→ Work item
Return exactly the span of lines in the following data that opens with the line containing "[P4/mmm, #123], (110)" and closes with the line containing "electron spin polarization". Include nothing else.

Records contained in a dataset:
........

NbWMo (space group P3m1), Zr substituting for Nb, 1 in 9 by r2SCAN → N(E) within ~0.4 eV of EF 0.515 states/eV per atom
HfMoN2 (hafnium molybdenum nitride) (space group P-6m2), neutral Mo monovacancy, simulation box of 32 atoms by SCAN → N(E) within ~0.4 eV of EF 0.448 states/eV per atom
HfZrSe4 (hafnium zirconium selenide) (space group R-3m), neutral Zr monovacancy, simulation box of 24 atoms by PBEsol → N(E) within ~0.4 eV of EF 0.213 states/eV per atom
TaPtS4, sheet by PBE (remark: doubtful) → N(E) within ~0.4 eV of EF 0.458 states/eV per atom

Pd4CuIn [C2/m], (110) surface, 10.4 Å film
functional: HSE06
calculated VBM–CBM gap: 0.00 eV

ScY$_{5}$Sb$_{6}$ [C2/m, #12], neutral Sb interstitial, 36 atoms/cell
functional: HSE12s
density of states N(E) averaged over approximately E$_{F}$ ± 0.4 eV: 0.165 states/eV per atom

GaYN$_{2}$ [P3m1, #156], (11-20) surface plane, d$_{slab}$ = 5.3 Å
functional: HSEsol
ionisation energy: 4.36 eV

Ni$_{5}$Fe [P4/mmm, #123], (110) surface plane, d$_{slab}$ = 3.5 Å
functional: LDA
density of states N(E) averaged over approximately E$_{F}$ ± 0.2 eV: 1.456 states/eV per atom
electron spin polarization in an energy window around E$_{F}$: -74.16 %
largest on-site spin moment: 3.016 μ_B

CuI, sheet
functional: optPBE-vdW
calculated largest gap near E$_{F}$: 2.033 eV
calculated electronic gap between occupied and empty levels: 2.033 eV

MgTlF3 [Pm-3m], neutral Tl interstitial, 40-atom cell
functional: HSE06
remark: doubtful
total spin moment m$_{s}$ of the cell: 0.000 μ_B
largest on-site spin moment: 0.000 μ_B

W$_{4}$HfO$_{12}$ [I4/mmm, #139]
functional: rev-vdW-DF2
density of states N(E) averaged over approximately E$_{F}$ ± 0.4 eV: 0.290 states/eV per atom

InAuCa [Pnma, #62], (100) surface plane, d$_{slab}$ = 3.6 Å
functional: HSE12
remark: doubtful: it includes the strain energy of another functional's geometry
surface energy γ: 0.81 J/m2

AgAuSc [I4mm, #107], (110) surface plane, d$_{slab}$ = 12.4 Å
functional: PBEsol
surface energy γ: 1.28 J/m2

TaTiC [P3m1, #156], (11-20) surface plane, d$_{slab}$ = 7.6 Å
functional: r²SCAN
average nearest-neighbor distance ⟨d$_{NN}$⟩: 2.079 Å
extent of the slab's atomic coordinates along the surface normal: 6.020 Å
closest atom–atom distance: 2.023 Å

Chevrel-phase Mo$_{3}$S$_{4}$, F substitutional on S (4-fold site), 1 out of 16
functional: r²SCAN
substitution energy: -1.21 eV

tetragonal zircon BiVO4 [I41/amd], P substituting for Bi, 1 in 6
functional: r2SCAN+D3(BJ)-ATM
substitution energy: 0.95 eV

First-principles data

wurtzite AlN (P63mc), Co migration by the interstitial mechanism, path: the lowest for long-range travel within one plane, charge +1 by DFT-r2SCAN (remark: the supercell may bias an open shell's anisotropy; not checked against measurements) → migration barrier at a hydrostatic volume change of -1.5% 1.709 eV, migration barrier at a hydrostatic volume change of +1.5% 1.449 eV, migration barrier at -2% biaxial strain in the (001) plane 1.530 eV, migration barrier at +2% biaxial strain in the (001) plane 1.555 eV, migration barrier at -1% strain under uniaxial stress along [100] in the most favourable orientation 1.549 eV, migration barrier at +1% strain under uniaxial stress along [100] in the most favourable orientation 1.567 eV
Computed values

IrPtSi (Pnma), compare: mixture; BEEF-vdW; formation energy in BEEF-vdW: -0.643 eV per atom; spread of the formation energy over BEEF-vdW's ensemble: 0.078 eV per atom; spread of the energy above the mixture of its competing phases: 23 meV per atom; share of the ensemble in which it lies below the mixture of its competing phases: 100 %
Ni3Sb2Se2 (P-3m1), compare: mixture; BEEF-vdW; formation energy in BEEF-vdW: -0.218 eV per atom; spread of the formation energy over BEEF-vdW's ensemble: 0.097 eV per atom; spread of the energy above the mixture of its competing phases: 20 meV per atom; share of the ensemble in which it lies below the mixture of its competing phases: 14 %
Ni3Ga3Ge4 (Im-3m), compare: mixture; BEEF-vdW; formation energy in BEEF-vdW: -0.155 eV per atom; spread of the formation energy over BEEF-vdW's ensemble: 0.117 eV per atom; spread of the energy above the mixture of its competing phases: 58 meV per atom; share of the ensemble in which it lies below the mixture of its competing phases: 8 %
Pr2ThPt2 (R-3), compare: unasked; BEEF-vdW; formation energy in BEEF-vdW: -0.908 eV per atom; spread of the formation energy over BEEF-vdW's ensemble: 0.138 eV per atom
CrOBr (Pmmn), compare: mixture; BEEF-vdW; formation energy in BEEF-vdW: -1.453 eV per atom; spread of the formation energy over BEEF-vdW's ensemble: 0.213 eV per atom; spread of the energy above the mixture of its competing phases: 10 meV per atom; share of the ensemble in which it lies below the mixture of its competing phases: 0.0 %
ScTe5 (Cmcm), compare: mixture; BEEF-vdW; formation energy in BEEF-vdW: -0.461 eV per atom; spread of the formation energy over BEEF-vdW's ensemble: 0.100 eV per atom; spread of the energy above the mixture of its competing phases: 63 meV per atom; share of the ensemble in which it lies below the mixture of its competing phases: 24 %
YScAu2 (Fm-3m), compare: mixture; BEEF-vdW; formation energy in BEEF-vdW: -0.779 eV per atom; spread of the formation energy over BEEF-vdW's ensemble: 0.157 eV per atom; spread of the energy above the mixture of its competing phases: 17 meV per atom; share of the ensemble in which it lies below the mixture of its competing phases: 7 %
CuZnS2 (P-4m2), compare: mixture; BEEF-vdW; formation energy in BEEF-vdW: -0.493 eV per atom; spread of the formation energy over BEEF-vdW's ensemble: 0.099 eV per atom; spread of the energy above the mixture of its competing phases: 11 meV per atom; share of the ensemble in which it lies below the mixture of its competing phases: 1 %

Simulation summary

free-standing (011) slab of polar orthorhombic (Pca21) ZrO₂ with 5 cation layers, polar along c, both faces bare | one-shot HSE06 on r²SCAN+rVV10 orbitals and geometries (remark: not checked against measurements) | energy of the crystal that it was cut from relative to the bulk monoclinic (P21/c) phase: 62.4 meV per cation
free-standing (001) slab of polar orthorhombic (Pca21) HfO₂ with 6 cation layers, bulk P ∥ c, 1 NH₃/face taken up in a 26 Å² cell, P+ and P− faces as cut | HSE06 on r²SCAN+rVV10 geometries (remark: not checked against measurements) | energy of the crystal that it was cut from relative to the bulk monoclinic (P21/c) phase: 72.4 meV per cation
free-standing (110) slab of polar orthorhombic (Pca21) Hf₀.₅Zr₀.₅O₂ with 3 cation layers, polar axis along c, alternating Hf and Zr planes, clean surfaces | one-shot HSE06 on r²SCAN+rVV10 orbitals and geometries (remark: not checked against measurements) | energy of the crystal that it was cut from relative to the bulk monoclinic (P21/c) phase: 66.7 meV per cation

DyOF (dysprosium oxide fluoride) (space group #166) by r²SCAN => electron effective mass 1.30 electron masses
C18H15N5O (space group #2) by r2SCAN+rVV10 => electrons per atom (filled shells, N 2p) 3.6, band centre from the valence band top (filled shells, N 2p) -4.25 eV
Y3NiSn5 (space group P-62m) by r²SCAN => volume 24.4 Å³ per atom
Mg2ZrZn4 (space group #71) by r²SCAN => mean Bader charge (Mg) 1.49 e, mean Bader charge (Zr) 1.31 e, mean Bader charge (Zn) -1.07 e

Task: estimate the r²SCAN result for YMg₂Cr₃S₈ (space group R3̄m) (absolute temperature 300 K).
Answer: lattice thermal conductivity within one 100 nm grain (a) 5.8 W/(m K), lattice thermal conductivity within one 100 nm grain (b) 5.8 W/(m K) and lattice thermal conductivity within one 100 nm grain (c) 6.0 W/(m K)

Q: What does r²SCAN+rVV10 give for CuAu-ordered copper indium telluride (space group P4̄m2) (absolute temperature 300 K)?
A: The lattice thermal conductivity within one 100 nm grain (a) is 4.7 W/(m K), the lattice thermal conductivity within one 100 nm grain (b) is 4.7 W/(m K) and the lattice thermal conductivity within one 100 nm grain (c) is 3.2 W/(m K).

Task: estimate the r²SCAN result for CaNb₄O₁₁ (space group P6₃22) (absolute temperature 300 K).
Answer: lattice thermal conductivity within one 100 nm grain (a) 1.5 W/(m K), lattice thermal conductivity within one 100 nm grain (b) 1.5 W/(m K) and lattice thermal conductivity within one 100 nm grain (c) 2.2 W/(m K)

Task: estimate the r²SCAN result for double perovskite NaLa₂IrO₆ (absolute temperature 600 K).
Answer: lattice thermal conductivity within one 100 nm grain (a) 1.4 W/(m K), lattice thermal conductivity within one 100 nm grain (b) 1.5 W/(m K) and lattice thermal conductivity within one 100 nm grain (c) 1.4 W/(m K)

........

→ Result of the exercise
Ni$_{5}$Fe [P4/mmm, #123], (110) surface plane, d$_{slab}$ = 3.5 Å
functional: LDA
density of states N(E) averaged over approximately E$_{F}$ ± 0.2 eV: 1.456 states/eV per atom
electron spin polarization in an energy window around E$_{F}$: -74.16 %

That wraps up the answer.